PROBLEM TO SOLVE =>
In the records below, take the line containing "C2/c, No. 15" and reproduce it and every subsequent line exactly, adding nothing.

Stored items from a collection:
Compound & Space group & Functional & Result \\
\hline
RbNaGdReO6 & Pm & ML-DFT (r2SCAN) & separation between the lowest conduction band and the next one of the same spin 0.14 eV \\
barium tellurite & R-3 & ML-DFT (r2SCAN) & Debye temperature from the mean lattice vibrational frequency 519 K \\
Na8SrSc16In4Sn3 & P-6m2 & ML-DFT (r2SCAN) & first (lowest) plasmon energy 11.6 eV \\
Co$_{12}$Zn$_{20}$MnMg$_3$ & P-31m & ML-DFT (r2SCAN) & elastic constant C$_{11}$ 217 GPa \\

Q: What does ML-HSE06 with spin–orbit coupling give for the interface of In0.625Ga0.375As0.6875P0.3125 with In0.125Al0.3125Ga0.5625As, (001) orientation, at the in-plane lattice constant of GaAs (remark: this method failed a lab check)?
A: The conduction-band offset (In0.125Al0.3125Ga0.5625As minus In0.625Ga0.375As0.6875P0.3125) is 0.5 eV.

Task: estimate the ML-HSE06 result for Hg2ScS4 (P21/m).
Answer: predicted band gap E_g 0.0 eV

Task: estimate the ML-r²SCAN+rVV10 result for bilayer NiBiSe (remark: this method failed a lab check).
Answer: interfacial work of separation 0.48 J m-2

Q: What does ML-r2SCAN give for Hf3InB4 (P-6m2)?
A: The B_0 is 179 GPa.

Task: estimate the ML-r2SCAN result for the (201) facet of ZrCrGe2 (Pbam).
Answer: WF 4.2 eV

Q: What does ML-HSE06 give for a-Si32.1Mg5.7O47.3N14.9 (remark: a learned potential made the glass)?
A: The predicted electronic gap counting tail states is 4.7 eV.

Task: estimate the ML-r²SCAN+rVV10 result for amorphous Ge52Sb25Sc23 (remark: a learned potential made the glass).
Answer: formation energy -0.2 eV/atom

Q: What does ML-r2SCAN give for a-Si29.9Y8.4O40.1N21.6 (remark: a learned potential made the glass)?
A: The predicted electronic gap counting tail states is 3.6 eV.

Task: estimate the ML-r2SCAN result for HfSiB10N6O10 (P-1).
Answer: E_f -2.2 eV/atom

Q: What does ML-r2SCAN give for MgIrZn2 (I4/mmm)?
A: The average linear thermal expansion coefficient at room temperature is 14 ppm/K.

Q: What does ML-r²SCAN+U give for AcBeReO6 (P312)?
A: The E_f is -2.6 eV/atom.

Q: What does ML-r2SCAN give for La7Ti2Cu17SiSn14 (P3m1)?
A: The B_0 is 89 GPa.

Task: estimate the ML-r²SCAN+rVV10 result for amorphous In-doped SiO2 (11 cation % In) (remark: a learned potential made the glass).
Answer: mass density (ρ) 2.6 g/cm^3

Task: estimate the ML-r²SCAN on a learned potential's paths result for Ta vacancy (Vac_Ta) diffusion in Ta5Co (I-4m2) (path: the easiest).
Answer: diffusion barrier 0.8 eV

Task: estimate the ML-r²SCAN+rVV10 with HSE06 band edges result for I4/mmm Ba4As2O(001) on C2/m BiSe2(100).
Answer: valence-band offset (Ba4As2O minus BiSe2) 0.5 eV

Task: estimate the ML-r2SCAN result for CaAlH5 (P3).
Answer: hole effective mass 0.9 m_0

Machine-learning estimates for real and hypothetical materials (not calculations).

F-43m BAs(110) on Fm-3m KI(110) was studied in ML-r2SCAN+rVV10 with HSE06 band edges, where its valence band step from KI to BAs equals 1.97 eV. Within ML-r2SCAN+rVV10 with HSE06 band edges, NbRuSb(110) [F4̄3m] covered by BaNiO₃(101̄0) [P6₃/mmc] is found to have a valence band step from NbRuSb to BaNiO₃ of -2.37 eV. HfS₂(0001) [P3̄m1] covered by TbN(100) [Fm3̄m] was studied in ML-r2SCAN+rVV10 with HSE06 band edges (remark: 4f levels left out), where its valence band step from HfS₂ to TbN equals 1.29 eV. Within ML-r2SCAN+rVV10 with HSE06 band edges, SnSe₂(0001) [P3̄m1] covered by WS₂(0001) [P6₃/mmc] is found to have a valence band step from SnSe₂ to WS₂ of 0.79 eV. Within ML-r2SCAN+rVV10 with HSE06 band edges, R-3m RbLaS2(0001) on P63/mmc MoTe2(0001) is found to have a valence band step from MoTe₂ to RbLaS₂ of 0.60 eV. I-42d MgGeP2(110) on P63/mmc Li3P(0001), fit 4 was studied in ML-r2SCAN+rVV10 with HSE06 band edges, where its valence band step from Li₃P to MgGeP₂ equals -0.44 eV. Within ML-r2SCAN+rVV10 with HSE06 band edges, InGaO₃(0001) [P6₃/mmc] covered by CaS(100) [Fm3̄m] is found to have a valence band step from InGaO₃ to CaS of 2.14 eV. CuGaTe₂(110) [I4̄2d] covered by PbTe(110) [Fm3̄m] was studied in ML-r2SCAN+rVV10 with HSE06 band edges, where its valence band step from CuGaTe₂ to PbTe equals -0.32 eV. AlP(111)A [F4̄3m] covered by InSe(0001) [R3m] was studied in ML-r2SCAN+rVV10 with HSE06 band edges, where its valence band step from AlP to InSe equals -0.50 eV. Within ML-r2SCAN+rVV10 with HSE06 band edges, P21/c As2Se3(010) on C2/m AlNbO4(001) is found to have a valence band step from AlNbO₄ to As₂Se₃ of 2.61 eV. LaN(100) [Fm3̄m] covered by In₂S₃(001) [I4₁/amd] was studied in ML-r2SCAN+rVV10 with HSE06 band edges, where its valence band step from LaN to In₂S₃ equals -1.06 eV. Within ML-r2SCAN+rVV10 with HSE06 band edges, Bi₂O₂Se(103) [I4/mmm] covered by MgGeAs₂(001) [I4̄2d] is found to have a valence band step from Bi₂O₂Se to MgGeAs₂ of 0.85 eV. MgS(100) [Fm3̄m] covered by CuBS₂(101) [I4̄2d] was studied in ML-r2SCAN+rVV10 with HSE06 band edges, where its valence band step from MgS to CuBS₂ equals 1.28 eV. Within ML-r2SCAN+rVV10 with HSE06 band edges, CaZrO₃(001) [Pnma] covered by Mg₂GeO₄(110) [Fd3̄m], fit 3 is found to have a valence band step from CaZrO₃ to Mg₂GeO₄ of -0.39 eV. Within ML-r2SCAN+rVV10 with HSE06 band edges, Cmc21 Cs2Se3(010) on Fm-3m SrS(100) is found to have a valence band step from SrS to Cs₂Se₃ of 0.48 eV. Within ML-r2SCAN+rVV10 with HSE06 band edges, Pnma SnSe(100) on R-3m B6As(10-11) is found to have a valence band step from B₆As to SnSe of 1.07 eV.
Task: estimate the ML-DFT (r2SCAN) result for SrNi2Rh2 [Cmcm].
Answer: R(450 nm) 58 %

Q: What does ML-DFT (r2SCAN) give for Hf4Cu7Ge6 [Im-3m]?
A: The DOS(EF) (with SOC) is 0.33 per eV per atom.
# Properties predicted by machine learning for known or invented materials

When La and Pd on each other's sites in YPd2La10 (space group Fmmm) (charge: 0) is calculated with ML-r2SCAN, the energy cost of swapping two nearby atoms is 1.3 eV.
We ran ML-HSE06 on TmAl3(BO3)4 (space group C2/c, monoclinic) and found that its optical dielectric constant is 3.0.
We ran ML-HSE06+SOC on In0.5Ga0.5As0.25P0.75/GaP on GaP(001) (remark: this method failed a lab check) and found that its VBM of the first layer relative to the second layer is 0.4 eV.
We ran ML-r2SCAN on LaTi15O32 (space group I-4m2, tetragonal) and found that its predicted band gap is 0.0 eV.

Properties predicted by machine learning (not first-principles results):

| formula | space group | case | method | result |
|---|---|---|---|---|
| K2NiF4 | I4/mmm | at 300 K | ML-r²SCAN+U | isotopically pure lattice thermal conductivity 3.1 W/(m K) |
| K<sub>5</sub>Cr<sub>9</sub>Cu<sub>3</sub>O<sub>28</sub> | P2<sub>1</sub>, No. 4 | temp. 300 K | ML-r²SCAN+U | isotopically pure lattice thermal conductivity 0.7 W/(m K) |
| K<sub>2</sub>Be<sub>2</sub>Hg<sub>9</sub>Te<sub>2</sub>S<sub>8</sub> | P4<sub>2</sub>/mcm, No. 132 | temp. 300 K | ML-r²SCAN | isotopically pure lattice thermal conductivity 0.4 W/(m K) |
| Gd<sub>10</sub>Lu<sub>3</sub>Sc<sub>3</sub>O<sub>24</sub> | R3, No. 146 | - | ML-r²SCAN | mean lattice thermal conductivity with one isotope of each element at 300 K by the Boltzmann equation in r2SCAN 6 W/(m K) |
| CdIn<sub>2</sub>GeAs<sub>4</sub> | I-42m, No. 121 | - | ML-r²SCAN+rVV10 | mean lattice thermal conductivity with one isotope of each element at 300 K by the Boltzmann equation in r2SCAN 10 W/(m K) |
| Hf5Zn4Ge6O26 | P21/c | - | ML-r²SCAN | mean lattice thermal conductivity with one isotope of each element at 300 K by the Boltzmann equation in r2SCAN 3.1 W/(m K) |
| CaZnGe<sub>2</sub>O<sub>6</sub> | C2/c, No. 15 | temp. 300 K | ML-r²SCAN+U | isotopically pure lattice thermal conductivity 4 W/(m K) |
| Cd2GeS4 | I-42m | - | ML-r²SCAN | mean lattice thermal conductivity with one isotope of each element at 300 K by the Boltzmann equation in r2SCAN 4 W/(m K) |
| LiMgPdSn-type TiFeCoAl | - | temp. 300 K | ML-r²SCAN | isotopically pure lattice thermal conductivity 78 W/(m K) |
| SnNb<sub>2</sub>O<sub>7</sub> | P2<sub>1</sub>/c, No. 14 | temp. 300 K | ML-r²SCAN | isotopically pure lattice thermal conductivity 4 W/(m K) |
| CdGa2Se4 | P-3 | at 300 K | ML-r²SCAN+rVV10 | isotopically pure lattice thermal conductivity 2.8 W/(m K) |
| La<sub>2</sub>FeSbO<sub>7</sub> | Imma, No. 74 | temperature: 300 | ML-r²SCAN | mean lattice thermal conductivity with one isotope of each element at 300 K by the Boltzmann equation in r2SCAN 3.0 W/(m K) |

WORKED SOLUTION =>
| CaZnGe<sub>2</sub>O<sub>6</sub> | C2/c, No. 15 | temp. 300 K | ML-r²SCAN+U | isotopically pure lattice thermal conductivity 4 W/(m K) |
| Cd2GeS4 | I-42m | - | ML-r²SCAN | mean lattice thermal conductivity with one isotope of each element at 300 K by the Boltzmann equation in r2SCAN 4 W/(m K) |
| LiMgPdSn-type TiFeCoAl | - | temp. 300 K | ML-r²SCAN | isotopically pure lattice thermal conductivity 78 W/(m K) |
| SnNb<sub>2</sub>O<sub>7</sub> | P2<sub>1</sub>/c, No. 14 | temp. 300 K | ML-r²SCAN | isotopically pure lattice thermal conductivity 4 W/(m K) |
| CdGa2Se4 | P-3 | at 300 K | ML-r²SCAN+rVV10 | isotopically pure lattice thermal conductivity 2.8 W/(m K) |
| La<sub>2</sub>FeSbO<sub>7</sub> | Imma, No. 74 | temperature: 300 | ML-r²SCAN | mean lattice thermal conductivity with one isotope of each element at 300 K by the Boltzmann equation in r2SCAN 3.0 W/(m K) |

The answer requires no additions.